_Exercise directions:_ Give every line from the entries that contains "tetragonal".
*** Block opens ***
First-principles data

rhombohedral vanadium diselenide (R3m, rhombohedral), pressure: 1 GPa / MGGAC / magnetization M 0.3 Bohr magnetons per atom
AgCdGaSe3 (Cm) / r2SCAN / cell parameter a 13.92 Å / unit cell dimension b 4.111 Å / length of lattice vector c 6.120 Å / ρ 5.556 g/cc / mean NN distance 2.481 Å / average distance d_avg from Ag to the 4 nearest atoms 2.644 Å
monoclinic Ba₄Mg₂Sb₃As (Cm, monoclinic) / PBEsol / calculated E_gap 0.6 eV
monoclinic YCuZn (C2/m, monoclinic) / MACE-MPA-0 (machine-learned potential) / E_form -0.3 eV atom⁻¹
tetragonal PtLiZn (I4mm, tetragonal) / r²SCAN-L / DOS near EF (about ±0.2 eV) 0.370 states/eV per atom / average band velocity magnitude at EF 6.239 10⁵ m/s
Pd3Al2 (I4/mmm) / RPA@r²SCAN / E_form -0.9 eV atom⁻¹
orthorhombic CsRb₃Pt₂H₄ (Amm2, orthorhombic) / r²SCAN+SOC (remark: doubtful) / harmonic mean of the directional hole effective masses 2.615 mₑ
Fe3N2 (I4/mmm), +1.5% uniaxial strain along [100], other dimensions held / rev-vdW-DF2 (remark: not the ground state) / magnetization M 0.0 Bohr magnetons per atom
orthorhombic PbZnS₂ (Pmn2₁, orthorhombic) / DD-RSH-CAM / calculated smallest direct gap 3.305 eV
Y3AlN (Pm-3m) / LDA / DOS near EF (about ±0.2 eV) 0.365 states/eV per atom / G_Hill 73.90 GPa / Young's modulus (Voigt–Reuss–Hill average) 178.2 GPa / stiffness matrix element C11 213.0 GPa / stiffness matrix element C12 44.91 GPa / stiffness matrix element C44 67.82 GPa
rhombohedral ZnCd₃O₈ (R-3, rhombohedral) / HSE06 / ρ 6.239 g/cc / mean NN distance 1.721 Å / cell parameter a 7.388 Å / length of lattice vector c 8.963 Å / average distance d_avg from Zn to the 6 nearest atoms 2.165 Å / average distance d_avg from Cd to the 6 nearest atoms 2.299 Å
tetragonal Mg₄RhAu (P4/mmm, tetragonal), fixed Mg₄RhCu cell / r2SCAN / mean NN distance 2.711 Å / average distance from the Au site to its 8 nearest neighbors 2.763 Å
VRu2Zn (Fm-3m), at 10 GPa / PBEsol / volume per atom 13 Å³/atom
Nb (Fddd) / r2SCAN / cell parameter a 2.739 Å / unit cell dimension b 5.415 Å / length of lattice vector c 9.886 Å / ρ 8.416 g/cc / mean NN distance 2.739 Å [experiment: Nb (cubic, Im-3m): density 8.57 g/cm³ (298 K)]
rhombohedral RbLi₂InBr₆ (R-3, rhombohedral) / r2SCAN / static k value 7
CsCl-type strontia / r²SCAN0 / calculated E_gap 5.4 eV [experiment: SrO (phase not stated): band gap 5.7 eV (indirect, approximate)]
Ni3Ge (P63/mmc) / PBEsol / DOS near EF (about ±0.2 eV) 0.682 states/eV per atom
21R-silicon carbide (R3m, rhombohedral) / rVV10 / calculated E_gap 2.1 eV [experiment: band gap 2.86 eV (21R, exciton energy gap, at 4.2 or 6 K)]
monoclinic CdInGaSe₂Te₂ (C2, monoclinic), pressure: 2 GPa / HSEsol / calculated E_gap 1.8 eV
monoclinic SrTa₂S₄O₂ (C2, monoclinic) / r2SCAN / average distance d_avg from O to the 2 nearest atoms 1.975 Å / average distance d_avg from S to the 2 nearest atoms 2.448 Å
cubic barium aluminum niobate (Fm-3m, cubic), pressure: 6 GPa / HISS+SOC / calculated smallest direct gap 5.253 eV
triclinic Cd₆Se₂TeS₃ (P1, triclinic) / PBEsol+D3(BJ) / effective mass of electrons 0.09 mₑ
tetragonal Ta₄AlGe (I422, tetragonal) / LDA / DOS near EF (about ±0.4 eV) 0.619 states/eV per atom
orthorhombic LiGaSeS (I2₁2₁2₁, orthorhombic), (001)-plane biaxial strain: -1.5% / r2SCAN / calculated E_gap 3.2 eV
RbCs2NbO4 (I-42m) / HSE06 / calculated E_gap 4.5 eV
NbCo2Ga (I4/mmm) / r2SCAN / cell parameter a 4.189 Å / length of lattice vector c 5.921 Å / ρ 8.963 g/cc / mean NN distance 2.565 Å / average distance d_avg from Nb to the 8 nearest atoms 2.565 Å
rhombohedral Ca₂Mg₃Ag (R-3m, rhombohedral) / r2SCAN / volume per atom 26 Å³/atom
trigonal LiIrS₂ (P-3m1, trigonal) / PBEsol (remark: without LO-TO splitting) / ω_max(Γ) 352 1/cm
cubic MgHfIrAl (F-43m, cubic) / SCAN / harmonic mean of the directional hole effective masses 0.589 mₑ / median energy of optical transitions 3.547 eV
rock-salt MgSe (Fm-3m), -1.5% uniaxial strain along [111] / PBE0-1/3 / calculated E_gap 3.8 eV [experiment: unstrained MgSe (zincblende, F-43m): band gap 4.0 eV]
GaAlNSb (Pmn21) / vdW-DF3-opt2 (remark: doubtful: it includes the strain energy of another functional's geometry) / E_form -0.2 eV atom⁻¹
tetragonal Al₅As₄Sb (I-4m2, tetragonal) / PBEsol (remark: doubtful) / ε∞ (isotropic average) 10.13 / lattice thermal conductivity (κxx + κyy + κzz)/3 at 300 K 33.17 W m-1 K-1 / in-plane (⊥ c) lattice thermal conductivity at 300 K 39.02 W m-1 K-1 / average lattice thermal conductivity of the isotopically pure crystal at 300 K 33.40 W m-1 K-1 / mean long-wavelength refractive index 3.183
*** Block closes ***
_Expected output:_
tetragonal PtLiZn (I4mm, tetragonal) / r²SCAN-L / DOS near EF (about ±0.2 eV) 0.370 states/eV per atom / average band velocity magnitude at EF 6.239 10⁵ m/s
tetragonal Mg₄RhAu (P4/mmm, tetragonal), fixed Mg₄RhCu cell / r2SCAN / mean NN distance 2.711 Å / average distance from the Au site to its 8 nearest neighbors 2.763 Å
tetragonal Ta₄AlGe (I422, tetragonal) / LDA / DOS near EF (about ±0.4 eV) 0.619 states/eV per atom
tetragonal Al₅As₄Sb (I-4m2, tetragonal) / PBEsol (remark: doubtful) / ε∞ (isotropic average) 10.13 / lattice thermal conductivity (κxx + κyy + κzz)/3 at 300 K 33.17 W m-1 K-1 / in-plane (⊥ c) lattice thermal conductivity at 300 K 39.02 W m-1 K-1 / average lattice thermal conductivity of the isotopically pure crystal at 300 K 33.40 W m-1 K-1 / mean long-wavelength refractive index 3.183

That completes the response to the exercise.